* _Aim of the task_
Could you reproduce, from the records below, everything from the line with "CBM 2.41 eV" down to the line with "cubic Pd (110)", keeping both of those lines and changing nothing?

* _Record excerpts_
Machine-learning estimates, not calculations

When Y on Hf's site next to interstitial O in monoclinic HfO2 (space group P21/c) is calculated with ML-HSE06, the binding energy (positive if they attract) (Y_Hf(-1) + O_i(-2) → Y_Hf–O_i(-3)) is -0.07 eV.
These calculated values have been blurred a little, so none is exact.

The short answer is that the approximate DFT-r2SCAN highest saddle-point energy for solute jumps for the Au–vacancy pair moving on the Ag sublattice in fcc elemental silver is 0.21 eV.
For the highest saddle-point energy for solute jumps of the Ga–vacancy pair moving on the Si sublattice in diamond-cubic silicon (neutral charge state, unpaired electrons: 1), approximate DFT-r2SCAN yields about 0.5 eV.
Density functional theory with approximate DFT-r2SCAN puts the highest saddle-point energy for solute jumps for the Cd–vacancy pair moving on the Mg sublattice in rock salt magnesia (2- charge state) at 1.2 eV.
Going by approximate DFT-r2SCAN, the highest saddle-point energy for solute jumps for the Cl–vacancy pair moving on the Te sublattice in zinc blende cadmium telluride (3+ charge state) (remark: The guest and the vacancy have formal charges of one sign, so they may repel, and be kept together only by the definition; The lowest form's or the saddle's largest moves, in the smaller cell and then in HSE06, add up to over 0.8 Å, so HSE06's value is less sure) should be about 0.0 eV.
Based on approximate DFT-r2SCAN, the highest saddle-point energy for solute jumps for the S–vacancy pair moving on the O sublattice in bixbyite indium sesquioxide (2+ charge state) is estimated at about 2.41 eV.
What does approximate DFT-r2SCAN give for the highest saddle-point energy for solute jumps of the Ge–vacancy pair moving on the Ni sublattice in fcc nickel? 1.1 eV.
With exchange and correlation described by approximate DFT-HSE06, the highest saddle-point energy for solute jumps for Al migration by the vacancy mechanism in GaSb (F-43m, zinc-blende, on Ga's site, paired with a vacancy of Ga, charge -3) is 1.87 eV.
With exchange and correlation described by approximate DFT-HSE06, the highest saddle-point energy for solute jumps for N migration by the vacancy mechanism in SiC (F-43m, 3C, on C's site, paired with a vacancy of C, charge +1) is 3.30 eV.
This section concerns the C–vacancy pair moving on the O sublattice in hexagonal lanthanum(III) oxide (neutral charge state), whose highest saddle-point energy for solute jumps in approximate DFT-HSE06 is 1.29 eV.
Next is the N–vacancy pair moving on the O sublattice in zircon-type hafnium orthosilicate (1- charge state) (remark: At the highest saddle the closed shell isn't the lowest electronic state), where approximate DFT-HSE06 puts the highest saddle-point energy for solute jumps at about 4.2 eV.
Estimated by a model fitted to DFT

| crystal | space group | case | method | E_B (neutral) [eV] |
|---|---|---|---|---|
| monoclinic HfO2 | P21/c | H interstitial immediately neighbouring the Li_Hf substitutional defect | ML-HSE06 | 5.42 |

These calculated values have been blurred a little, so none is exact

crystal  symmetry  system  functional  remark  result
4H-SiC  -  S substituting for C immediately neighbouring C substituting for Si  approximate HSE06  C_Si–S_C(+2) can rearrange into a lower defect; C_Si–S_C can rearrange into a lower defect  transition level below conduction band (+2/+1) 2.14 eV
diamond  -  complex of Si on the C sublattice and the H interstitial at nearest-neighbour separation  approximate HSE06  Si_C–H_i(0) is lower with its parts further apart  transition level below conduction band (+1/0) 3.78 eV
α-Al2O3  R-3c  Zr occupying one Al site and N substituting for O on neighbouring sites  approximate HSE06  -  transition level below conduction band (0/-1) 0.97 eV
HfZrO4  Pc  vacant oxygen site beside a vacant hafnium site, an ordered alloy  approximate HSE06  -  transition level below conduction band (-2/-3) 0.61 eV
β-Ga2O3  -  carbon in place of one oxygen atom paired with a vacancy on the oxygen site  approximate HSE06  the host may rearrange around C_O–v_O(+4)  transition level below conduction band (+4/+2) 2.56 eV
α-quartz SiO2  -  N on the O sublattice next to the Zr-on-Si substitution  approximate HSE06  -  CBM-referenced depth of ε(+2/+1) 5.6 eV
baddeleyite-type HfO2  -  carbon at an oxygen site next to carbon in place of one oxygen atom  approximate HSE06  a level of C_O–C_O may be missing  energy of the -2/-4 transition below the conduction band bottom 0.88 eV
anatase TiO2  -  Mg substituting for Ti paired with a H_i interstitial  approximate HSE06  the host may rearrange around Mg_Ti–H_i(+1)  depth of the +1/-1 level below the CBM 2.41 eV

These calculated values have been blurred a little, so none is exact.

System: Mg in place of Ge or Si at the interface of Si0.5Ge0.5 on Si(001) (1.69×10¹⁴ per cm²) (remark: the alloy is an ordered stand-in); functional: approximate r²SCAN; solute partitioning energy from silicon into Si0.5Ge0.5: -0.5 eV.
Within the approximate HSE approximation, the partition energy ΔE_part (in Ge relative to in Si) for Al_Ge or Al_Si at the Ge/Si(001) interface (sheet concentration of 1.69×10¹⁴ atoms/cm²) takes the value about -0.84 eV.
This section concerns interstitial Li at the GaAs/Ge(001) interface (sheet concentration of 1.55×10¹⁴ atoms/cm²), whose solute partitioning energy from germanium into GaAs in approximate HSE is about 0.22 eV.
We consider interstitial O at the Si0.5Ge0.5/Si(001) interface (sheet concentration of 1.69×10¹⁴ atoms/cm²) (remark: the alloy is an ordered stand-in), for which the approximate r²SCAN solute partitioning energy from silicon into Si0.5Ge0.5 is about -0.16 eV.
Machine-learning estimates, not calculations

hexagonal Ti<sub>2</sub>AlC (0001) on top of cubic Nb<sub>3</sub>Te (110) was studied in ML-predicted r2SCAN+rVV10, where its work per unit area to separate the interface into two free surfaces equals 3.96 J m⁻².
P-62m Pd2Si(10-10) on Fm-3m Pt(110) was studied in ML-predicted r2SCAN+rVV10, where its work per unit area to separate the interface into two free surfaces equals 3.96 J m⁻².
Within ML-predicted r2SCAN+rVV10, orthorhombic Bi<sub>2</sub>Al<sub>4</sub>O<sub>9</sub> (010) on top of tetragonal AlGaAs<sub>2</sub> (100) [zincblende (110)] is found to have a work per unit area to separate the interface into two free surfaces of 0.81 J m⁻².
cubic Pd (110) on top of monoclinic ZrSe<sub>3</sub> (101) was studied in ML-predicted r2SCAN+rVV10 (remark: this method failed a lab check: work of separation), where its work per unit area to separate the interface into two free surfaces equals 2.16 J m⁻².
Within ML-predicted r2SCAN+rVV10, hexagonal NiSb (0001) on top of orthorhombic Cs<sub>2</sub>Se<sub>3</sub> (110) (remark: this method failed a lab check: work of separation) is found to have a work per unit area to separate the interface into two free surfaces of 1.21 J m⁻².
cubic TaIr<sub>3</sub> (100) on top of hexagonal AlB<sub>2</sub> (10-12) was studied in ML-predicted r2SCAN+rVV10, where its work per unit area to separate the interface into two free surfaces equals 5.13 J m⁻².
C2/m Sc2Si2O7(010) on Pnma GeSe(100) was studied in ML-predicted r2SCAN+rVV10, where its work per unit area to separate the interface into two free surfaces equals 0.55 J m⁻².
tetragonal Nb<sub>3</sub>Si (100) on top of cubic ScS (100) was studied in ML-predicted r2SCAN+rVV10, where its work per unit area to separate the interface into two free surfaces equals 2.15 J m⁻².
Within ML-predicted r2SCAN+rVV10, orthorhombic CaAg (001) on top of rhombohedral Cs<sub>2</sub>O (10-14) (remark: this method failed a lab check: work of separation) is found to have a work per unit area to separate the interface into two free surfaces of 0.94 J m⁻².
Within ML-predicted r2SCAN+rVV10, Ta (110) on top of LaB<sub>6</sub> (111) (remark: this method has passed no lab check, and failed one on pairs that react) is found to have a reversible work per unit area to separate the interface into two free surfaces of 3.81 J m⁻².
Within ML-predicted r2SCAN+rVV10, Fm-3m HfN(100) on P63mc Ru7B3(11-20) is found to have a work per unit area to separate the interface into two free surfaces of 4.34 J m⁻².
tetragonal CrO<sub>2</sub> (100) on top of hexagonal BaAgP (10-10) was studied in ML-predicted r2SCAN+rVV10 (remark: this method failed a lab check: work of separation), where its work per unit area to separate the interface into two free surfaces equals 1.36 J m⁻².
R-3m Bi2GeTe4(0001) on I4/mmm Bi2O2Se(103) was studied in ML-predicted r2SCAN+rVV10, where its work per unit area to separate the interface into two free surfaces equals 0.35 J m⁻².
cubic Ni (111) on top of tetragonal VNi<sub>3</sub> (112) was studied in ML-predicted r2SCAN+rVV10, where its work per unit area to separate the interface into two free surfaces equals 5.43 J m⁻².
Within ML-predicted r2SCAN+rVV10, cubic Ag<sub>2</sub>O (100) on top of cubic RuSi (100) is found to have a work per unit area to separate the interface into two free surfaces of 3.31 J m⁻².
Cmcm NiB(110) on Pm-3n V3Ge(110) was studied in ML-predicted r2SCAN+rVV10, where its work per unit area to separate the interface into two free surfaces equals 5.18 J m⁻².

* _Solution to this task_
anatase TiO2  -  Mg substituting for Ti paired with a H_i interstitial  approximate HSE06  the host may rearrange around Mg_Ti–H_i(+1)  depth of the +1/-1 level below the CBM 2.41 eV

These calculated values have been blurred a little, so none is exact.

System: Mg in place of Ge or Si at the interface of Si0.5Ge0.5 on Si(001) (1.69×10¹⁴ per cm²) (remark: the alloy is an ordered stand-in); functional: approximate r²SCAN; solute partitioning energy from silicon into Si0.5Ge0.5: -0.5 eV.
Within the approximate HSE approximation, the partition energy ΔE_part (in Ge relative to in Si) for Al_Ge or Al_Si at the Ge/Si(001) interface (sheet concentration of 1.69×10¹⁴ atoms/cm²) takes the value about -0.84 eV.
This section concerns interstitial Li at the GaAs/Ge(001) interface (sheet concentration of 1.55×10¹⁴ atoms/cm²), whose solute partitioning energy from germanium into GaAs in approximate HSE is about 0.22 eV.
We consider interstitial O at the Si0.5Ge0.5/Si(001) interface (sheet concentration of 1.69×10¹⁴ atoms/cm²) (remark: the alloy is an ordered stand-in), for which the approximate r²SCAN solute partitioning energy from silicon into Si0.5Ge0.5 is about -0.16 eV.
Machine-learning estimates, not calculations

hexagonal Ti<sub>2</sub>AlC (0001) on top of cubic Nb<sub>3</sub>Te (110) was studied in ML-predicted r2SCAN+rVV10, where its work per unit area to separate the interface into two free surfaces equals 3.96 J m⁻².
P-62m Pd2Si(10-10) on Fm-3m Pt(110) was studied in ML-predicted r2SCAN+rVV10, where its work per unit area to separate the interface into two free surfaces equals 3.96 J m⁻².
Within ML-predicted r2SCAN+rVV10, orthorhombic Bi<sub>2</sub>Al<sub>4</sub>O<sub>9</sub> (010) on top of tetragonal AlGaAs<sub>2</sub> (100) [zincblende (110)] is found to have a work per unit area to separate the interface into two free surfaces of 0.81 J m⁻².
cubic Pd (110) on top of monoclinic ZrSe<sub>3</sub> (101) was studied in ML-predicted r2SCAN+rVV10 (remark: this method failed a lab check: work of separation), where its work per unit area to separate the interface into two free surfaces equals 2.16 J m⁻².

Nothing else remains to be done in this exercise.